__Task prompt__: Could you print all the entries exactly?

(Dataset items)
Content starts

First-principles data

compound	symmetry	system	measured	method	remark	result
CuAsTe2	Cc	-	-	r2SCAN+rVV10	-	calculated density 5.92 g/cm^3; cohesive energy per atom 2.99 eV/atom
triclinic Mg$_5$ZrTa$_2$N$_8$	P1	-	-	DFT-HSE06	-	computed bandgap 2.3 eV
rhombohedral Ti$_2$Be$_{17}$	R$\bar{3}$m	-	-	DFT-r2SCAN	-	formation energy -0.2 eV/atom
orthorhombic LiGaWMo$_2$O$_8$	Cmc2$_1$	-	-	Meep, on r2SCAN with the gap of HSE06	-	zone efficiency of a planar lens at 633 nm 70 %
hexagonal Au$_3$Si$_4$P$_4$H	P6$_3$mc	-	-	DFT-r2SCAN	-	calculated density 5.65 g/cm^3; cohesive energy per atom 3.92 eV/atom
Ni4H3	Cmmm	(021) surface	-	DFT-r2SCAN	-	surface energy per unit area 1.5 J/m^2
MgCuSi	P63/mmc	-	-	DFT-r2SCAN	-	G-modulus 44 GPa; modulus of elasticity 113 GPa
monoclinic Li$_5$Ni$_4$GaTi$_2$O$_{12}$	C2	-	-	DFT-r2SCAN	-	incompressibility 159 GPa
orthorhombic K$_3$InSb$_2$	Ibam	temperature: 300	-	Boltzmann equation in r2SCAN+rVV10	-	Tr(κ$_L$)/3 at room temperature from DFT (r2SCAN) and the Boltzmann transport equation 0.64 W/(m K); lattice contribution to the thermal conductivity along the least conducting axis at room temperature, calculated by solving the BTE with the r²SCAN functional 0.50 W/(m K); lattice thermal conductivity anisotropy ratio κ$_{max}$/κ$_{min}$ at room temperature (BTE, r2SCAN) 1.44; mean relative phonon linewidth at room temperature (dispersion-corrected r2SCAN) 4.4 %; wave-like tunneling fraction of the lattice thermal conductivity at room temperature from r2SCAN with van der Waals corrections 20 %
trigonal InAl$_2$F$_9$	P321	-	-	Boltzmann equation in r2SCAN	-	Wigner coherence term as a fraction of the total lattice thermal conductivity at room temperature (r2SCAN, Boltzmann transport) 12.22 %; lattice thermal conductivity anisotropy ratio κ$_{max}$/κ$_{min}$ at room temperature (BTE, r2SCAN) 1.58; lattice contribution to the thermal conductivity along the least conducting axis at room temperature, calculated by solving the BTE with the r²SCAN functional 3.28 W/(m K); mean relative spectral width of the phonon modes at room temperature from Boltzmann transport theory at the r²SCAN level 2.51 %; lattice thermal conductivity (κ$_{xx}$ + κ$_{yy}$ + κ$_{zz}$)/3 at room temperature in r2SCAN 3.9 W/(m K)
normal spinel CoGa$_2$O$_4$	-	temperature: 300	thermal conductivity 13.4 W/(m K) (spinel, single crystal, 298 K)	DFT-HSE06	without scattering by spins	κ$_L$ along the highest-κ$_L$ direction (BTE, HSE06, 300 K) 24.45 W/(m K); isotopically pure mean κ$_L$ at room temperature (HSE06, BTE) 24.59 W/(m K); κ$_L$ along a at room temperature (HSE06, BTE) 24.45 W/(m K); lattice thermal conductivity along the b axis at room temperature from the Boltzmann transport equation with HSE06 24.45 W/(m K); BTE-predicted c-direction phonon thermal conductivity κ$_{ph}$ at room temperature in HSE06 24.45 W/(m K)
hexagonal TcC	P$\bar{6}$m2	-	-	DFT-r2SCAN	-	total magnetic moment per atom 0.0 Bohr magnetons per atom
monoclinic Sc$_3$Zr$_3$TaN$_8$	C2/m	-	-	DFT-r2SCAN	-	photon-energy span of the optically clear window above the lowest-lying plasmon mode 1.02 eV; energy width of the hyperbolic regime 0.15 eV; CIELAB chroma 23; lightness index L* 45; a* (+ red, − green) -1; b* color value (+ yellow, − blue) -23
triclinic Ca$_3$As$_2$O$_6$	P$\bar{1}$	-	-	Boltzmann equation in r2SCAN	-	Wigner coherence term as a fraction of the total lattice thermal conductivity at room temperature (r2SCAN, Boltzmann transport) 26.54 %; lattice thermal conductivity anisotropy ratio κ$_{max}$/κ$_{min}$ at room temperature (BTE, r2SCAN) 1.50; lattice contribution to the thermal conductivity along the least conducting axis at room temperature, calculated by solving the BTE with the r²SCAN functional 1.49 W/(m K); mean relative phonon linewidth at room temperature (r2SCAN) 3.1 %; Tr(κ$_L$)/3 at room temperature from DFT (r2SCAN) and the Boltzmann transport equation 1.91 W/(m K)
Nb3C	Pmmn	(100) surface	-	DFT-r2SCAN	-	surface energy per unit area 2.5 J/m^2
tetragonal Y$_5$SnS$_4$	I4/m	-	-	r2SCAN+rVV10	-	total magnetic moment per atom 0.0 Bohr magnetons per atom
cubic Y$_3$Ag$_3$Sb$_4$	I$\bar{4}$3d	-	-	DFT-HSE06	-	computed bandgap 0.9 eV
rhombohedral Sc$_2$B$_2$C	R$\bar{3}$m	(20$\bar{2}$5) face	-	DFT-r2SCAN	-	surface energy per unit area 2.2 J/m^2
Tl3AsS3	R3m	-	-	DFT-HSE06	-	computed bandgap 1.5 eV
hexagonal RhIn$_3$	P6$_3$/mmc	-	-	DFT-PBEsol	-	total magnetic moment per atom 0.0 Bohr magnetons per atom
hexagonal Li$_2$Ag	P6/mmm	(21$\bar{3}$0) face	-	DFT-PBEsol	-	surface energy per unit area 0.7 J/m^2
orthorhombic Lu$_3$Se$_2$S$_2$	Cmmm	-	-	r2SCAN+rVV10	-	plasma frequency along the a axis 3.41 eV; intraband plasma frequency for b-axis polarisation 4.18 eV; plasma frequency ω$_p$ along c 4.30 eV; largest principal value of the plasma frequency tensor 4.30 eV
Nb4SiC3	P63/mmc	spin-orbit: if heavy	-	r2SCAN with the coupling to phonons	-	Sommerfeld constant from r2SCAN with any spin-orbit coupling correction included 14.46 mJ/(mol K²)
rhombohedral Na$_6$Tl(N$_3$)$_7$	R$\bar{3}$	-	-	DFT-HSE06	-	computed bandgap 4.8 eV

Content ends

__Task result__:
First-principles data

compound	symmetry	system	measured	method	remark	result
CuAsTe2	Cc	-	-	r2SCAN+rVV10	-	calculated density 5.92 g/cm^3; cohesive energy per atom 2.99 eV/atom
triclinic Mg$_5$ZrTa$_2$N$_8$	P1	-	-	DFT-HSE06	-	computed bandgap 2.3 eV
rhombohedral Ti$_2$Be$_{17}$	R$\bar{3}$m	-	-	DFT-r2SCAN	-	formation energy -0.2 eV/atom
orthorhombic LiGaWMo$_2$O$_8$	Cmc2$_1$	-	-	Meep, on r2SCAN with the gap of HSE06	-	zone efficiency of a planar lens at 633 nm 70 %
hexagonal Au$_3$Si$_4$P$_4$H	P6$_3$mc	-	-	DFT-r2SCAN	-	calculated density 5.65 g/cm^3; cohesive energy per atom 3.92 eV/atom
Ni4H3	Cmmm	(021) surface	-	DFT-r2SCAN	-	surface energy per unit area 1.5 J/m^2
MgCuSi	P63/mmc	-	-	DFT-r2SCAN	-	G-modulus 44 GPa; modulus of elasticity 113 GPa
monoclinic Li$_5$Ni$_4$GaTi$_2$O$_{12}$	C2	-	-	DFT-r2SCAN	-	incompressibility 159 GPa
orthorhombic K$_3$InSb$_2$	Ibam	temperature: 300	-	Boltzmann equation in r2SCAN+rVV10	-	Tr(κ$_L$)/3 at room temperature from DFT (r2SCAN) and the Boltzmann transport equation 0.64 W/(m K); lattice contribution to the thermal conductivity along the least conducting axis at room temperature, calculated by solving the BTE with the r²SCAN functional 0.50 W/(m K); lattice thermal conductivity anisotropy ratio κ$_{max}$/κ$_{min}$ at room temperature (BTE, r2SCAN) 1.44; mean relative phonon linewidth at room temperature (dispersion-corrected r2SCAN) 4.4 %; wave-like tunneling fraction of the lattice thermal conductivity at room temperature from r2SCAN with van der Waals corrections 20 %
trigonal InAl$_2$F$_9$	P321	-	-	Boltzmann equation in r2SCAN	-	Wigner coherence term as a fraction of the total lattice thermal conductivity at room temperature (r2SCAN, Boltzmann transport) 12.22 %; lattice thermal conductivity anisotropy ratio κ$_{max}$/κ$_{min}$ at room temperature (BTE, r2SCAN) 1.58; lattice contribution to the thermal conductivity along the least conducting axis at room temperature, calculated by solving the BTE with the r²SCAN functional 3.28 W/(m K); mean relative spectral width of the phonon modes at room temperature from Boltzmann transport theory at the r²SCAN level 2.51 %; lattice thermal conductivity (κ$_{xx}$ + κ$_{yy}$ + κ$_{zz}$)/3 at room temperature in r2SCAN 3.9 W/(m K)
normal spinel CoGa$_2$O$_4$	-	temperature: 300	thermal conductivity 13.4 W/(m K) (spinel, single crystal, 298 K)	DFT-HSE06	without scattering by spins	κ$_L$ along the highest-κ$_L$ direction (BTE, HSE06, 300 K) 24.45 W/(m K); isotopically pure mean κ$_L$ at room temperature (HSE06, BTE) 24.59 W/(m K); κ$_L$ along a at room temperature (HSE06, BTE) 24.45 W/(m K); lattice thermal conductivity along the b axis at room temperature from the Boltzmann transport equation with HSE06 24.45 W/(m K); BTE-predicted c-direction phonon thermal conductivity κ$_{ph}$ at room temperature in HSE06 24.45 W/(m K)
hexagonal TcC	P$\bar{6}$m2	-	-	DFT-r2SCAN	-	total magnetic moment per atom 0.0 Bohr magnetons per atom
monoclinic Sc$_3$Zr$_3$TaN$_8$	C2/m	-	-	DFT-r2SCAN	-	photon-energy span of the optically clear window above the lowest-lying plasmon mode 1.02 eV; energy width of the hyperbolic regime 0.15 eV; CIELAB chroma 23; lightness index L* 45; a* (+ red, − green) -1; b* color value (+ yellow, − blue) -23
triclinic Ca$_3$As$_2$O$_6$	P$\bar{1}$	-	-	Boltzmann equation in r2SCAN	-	Wigner coherence term as a fraction of the total lattice thermal conductivity at room temperature (r2SCAN, Boltzmann transport) 26.54 %; lattice thermal conductivity anisotropy ratio κ$_{max}$/κ$_{min}$ at room temperature (BTE, r2SCAN) 1.50; lattice contribution to the thermal conductivity along the least conducting axis at room temperature, calculated by solving the BTE with the r²SCAN functional 1.49 W/(m K); mean relative phonon linewidth at room temperature (r2SCAN) 3.1 %; Tr(κ$_L$)/3 at room temperature from DFT (r2SCAN) and the Boltzmann transport equation 1.91 W/(m K)
Nb3C	Pmmn	(100) surface	-	DFT-r2SCAN	-	surface energy per unit area 2.5 J/m^2
tetragonal Y$_5$SnS$_4$	I4/m	-	-	r2SCAN+rVV10	-	total magnetic moment per atom 0.0 Bohr magnetons per atom
cubic Y$_3$Ag$_3$Sb$_4$	I$\bar{4}$3d	-	-	DFT-HSE06	-	computed bandgap 0.9 eV
rhombohedral Sc$_2$B$_2$C	R$\bar{3}$m	(20$\bar{2}$5) face	-	DFT-r2SCAN	-	surface energy per unit area 2.2 J/m^2
Tl3AsS3	R3m	-	-	DFT-HSE06	-	computed bandgap 1.5 eV
hexagonal RhIn$_3$	P6$_3$/mmc	-	-	DFT-PBEsol	-	total magnetic moment per atom 0.0 Bohr magnetons per atom
hexagonal Li$_2$Ag	P6/mmm	(21$\bar{3}$0) face	-	DFT-PBEsol	-	surface energy per unit area 0.7 J/m^2
orthorhombic Lu$_3$Se$_2$S$_2$	Cmmm	-	-	r2SCAN+rVV10	-	plasma frequency along the a axis 3.41 eV; intraband plasma frequency for b-axis polarisation 4.18 eV; plasma frequency ω$_p$ along c 4.30 eV; largest principal value of the plasma frequency tensor 4.30 eV
Nb4SiC3	P63/mmc	spin-orbit: if heavy	-	r2SCAN with the coupling to phonons	-	Sommerfeld constant from r2SCAN with any spin-orbit coupling correction included 14.46 mJ/(mol K²)
rhombohedral Na$_6$Tl(N$_3$)$_7$	R$\bar{3}$	-	-	DFT-HSE06	-	computed bandgap 4.8 eV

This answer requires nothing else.